Problem to work on: Start at the line with "LAK on r²SCAN" in the records below, stop at the line with "ωB97M(2)//PBE0-D3(BJ) run on", and return every line in that span exactly, the two end lines included.

Stored data:
HSE06-D3(BJ)//r²SCAN+rVV10 run on non-crystalline Si3N4 with 4.3 surface NH2 and 4.3 surface NH per square nanometer, Mo(CO)6 adsorbed on a full inhibitor layer of 1,2,4-triazole (bound by triazole + NH2* → C2H2N3* + NH3; 3.4 per nm²), 1.16 nm² supercell (remark: not checked against measurements; one patch of a glass that a learned potential made; the slab has a lower form) finished: adsorption energy of the intact molecule, negative when bound = -0.68 eV
LAK on r²SCAN geometries run on amorphous InGaZnO4 quenched at 270 K/ps, O atom (bonded to 1 Ga and 3 Zn at 1.90 to 2.06 Å), quenched sample no. 3, free of defects (remark: such values missed their lab check; a learned potential made the glass) finished: ¹⁷O NMR quadrupolar coupling parameter C_Q = 2.25 MHz
r²SCAN+rVV10 run on initially clean, siloxane-terminated α-quartz SiO2(0001) with 2.8 O/nm² replaced by Cl (2 Cl per O), 1.44 nm² surface cell (remark: a rebuilt layer, which a real surface needn't reach) finished: mean Bader charge of added Cl bonded to 1 Si = -0.77 e, mean Cl-Si bond length for added Cl bonded to 1 Si = 2.015 angstrom
ωB97M(2)//PBE0-D3(BJ) run on the gas-phase reaction SiF3(NEtMe) → SiF2(NEtMe) + F finished: ΔH_diss(298 K) of the bond = 674.7 kJ mol⁻¹
ωB97M-V/SMD//B3LYP-D4 with no outer waters and a literature proton hydration energy run on dissociation of [Si(C6H6O7)(OH)3]⁻ into [Si(C6H5O7)(OH)3]²⁻ and H⁺ in water, ligand, in any protonation state: citrate (remark: this method missed its lab check; the method's mean absolute error on like measurements is 4.1 log units) finished: acid dissociation exponent at 25 °C = 4.9, standard molar Gibbs energy of reaction at 25 °C = 28.1 kJ mol⁻¹
transition-state theory on rev-vdW-DF2//r²SCAN+rVV10 run on amorphous Al2O3 with 7.2 OH per nm², reaction O-H* + Mo(NtBu)2(NMe2)2 → O-Mo(NtBu)2(NMe2)* + HNMe2 (Mo(NtBu)2(NMe2)2 = bis(tert-butylimido)bis(dimethylamido)molybdenum), 2.22 nm² cell, gas at 10 Pa (remark: this method missed its lab check on sticking probabilities; includes a surface proton's move; no saddle was found; one patch of a glass that a learned potential made; the path is probably at a poor site; the slab has a lower form) finished: common logarithm of the net per-site reaction rate in s⁻¹ at 150 °C, competition from other reactions ignored = 0.0, common logarithm of the net per-site reaction rate in s⁻¹ at 250 °C, competition from other reactions ignored = 0.0, common logarithm of the net per-site reaction rate in s⁻¹ at 350 °C, competition from other reactions ignored = 0.0, common logarithm of the net per-site reaction rate in s⁻¹ at 450 °C, competition from other reactions ignored = -0.1
rev-vdW-DF2 run on SiH4 + Cl → SiH3 + HCl reaction with all species adsorbed on Si/Ti-terminated Ti5Si3(0001) (remark: the program warned about an electronic state) finished: d_TS(Si-H), breaking bond = 2.05 angstrom, d(H–Cl) at the transition state for the incipient bond = 1.38 angstrom, ν_imag of the transition state (magnitude, slab frozen) = 557 cm-1, net adsorbate charge at the transition state from Bader analysis = -0.96 e, ZPE(TS) − ZPE(reactant state) = -0.09 eV
r²SCAN-D4//ωB97X-D3(BJ) run on gas-phase reaction CH3CH2SH + Si(NH2)4 → NH3 + Si(NH2)3(SCH2CH3), second reactant: a molecular model of an amino group; surface modeled: silicon nitride (remark: not checked against measurements; part of the path wasn't followed, so the barrier may be higher) finished: enthalpy of activation at 298 K (singlet pathway, from separated reactants) = 70.7 kJ mol⁻¹
transition-state theory on optB88-vdW//r²SCAN+rVV10 run on hydroxylated m-ZrO2(-111) slab carrying 4.5 bridging OH per nm², reaction OH* + aniline → NHPh* + H2O, 10 Pa gas pressure, 1.33 nm² cell (remark: not checked against measurements) finished: −k_B d ln k_des/d(1/T) of the gaseous product at 250 °C = 1.08 eV, decadic logarithm of the rate constant for release of the gaseous product from the surface in s⁻¹ at 250 °C = 6.5
HSE06 run on holes self-trapped as a peroxide in the +2 charge state in amorphous gallium zinc oxide (Ga:Zn atomic ratio 1:5), on atoms within a few Å of an O site at the VBM, initial O–Zn bond lengths 1.89, 1.90 and 1.92 Å, E_F at the CBM, relative to the pristine film (remark: a learned potential made the glass; not checked against measurements, and a related check on crystals missed; one site in one model) finished: charged-state formation energy (q = +2) = 3.83 eV
PBEsol run on YPd2Al (#194), r2SCAN-relaxed structure finished: product of bulk resistivity and electron mean free path for current along a, with constant mean free path = 10.5 ×10⁻¹⁶ Ω m², ρλ along the c axis at constant λ = 15.5 ×10⁻¹⁶ Ω m², ratio λ/⟨σ⟩ of mean free path to direction-averaged conductivity (constant λ) = 11.8 ×10⁻¹⁶ Ω m²
HSE06 ΔSCF on r²SCAN+rVV10 geometries run on clean (100) surface of silicon with p(2×2) ordering of buckled dimers, surface Si atom (bonded to 3 Si, and to As of the adsorbate; 0.2 Å below the adsorbate-free surface's top heavy atom) beside reacted AsH3 (split into AsH2 (on Si) and H (on Si)), coverage 0.85 × 10¹⁴ cm⁻² (remark: its lab check passed, but had no case like this; other products may be lower) finished: E_B(Si 2p3/2) (adsorbate-free surface E_vac = 0, calibrated to one experimental line) = 104.22 eV, Si 2p3/2 CLS relative to the substrate component = -0.07 eV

Answer area:
LAK on r²SCAN geometries run on amorphous InGaZnO4 quenched at 270 K/ps, O atom (bonded to 1 Ga and 3 Zn at 1.90 to 2.06 Å), quenched sample no. 3, free of defects (remark: such values missed their lab check; a learned potential made the glass) finished: ¹⁷O NMR quadrupolar coupling parameter C_Q = 2.25 MHz
r²SCAN+rVV10 run on initially clean, siloxane-terminated α-quartz SiO2(0001) with 2.8 O/nm² replaced by Cl (2 Cl per O), 1.44 nm² surface cell (remark: a rebuilt layer, which a real surface needn't reach) finished: mean Bader charge of added Cl bonded to 1 Si = -0.77 e, mean Cl-Si bond length for added Cl bonded to 1 Si = 2.015 angstrom
ωB97M(2)//PBE0-D3(BJ) run on the gas-phase reaction SiF3(NEtMe) → SiF2(NEtMe) + F finished: ΔH_diss(298 K) of the bond = 674.7 kJ mol⁻¹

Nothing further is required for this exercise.